What needs to be done: In full and without alteration, transcribe the listing.

Collected data:
....
First-principles data

Crystal  Space group  Functional  Remark  MgZn2Ge3As6–MgCd2Ge3As6 mixing energy (C2 endmembers as reference) [meV/atom]
MgZnCdGe3As6  P1  optB86b-vdW  doubtful: it includes the strain energy of another functional's geometry  3.072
....
Output for this exercise:
First-principles data

Crystal  Space group  Functional  Remark  MgZn2Ge3As6–MgCd2Ge3As6 mixing energy (C2 endmembers as reference) [meV/atom]
MgZnCdGe3As6  P1  optB86b-vdW  doubtful: it includes the strain energy of another functional's geometry  3.072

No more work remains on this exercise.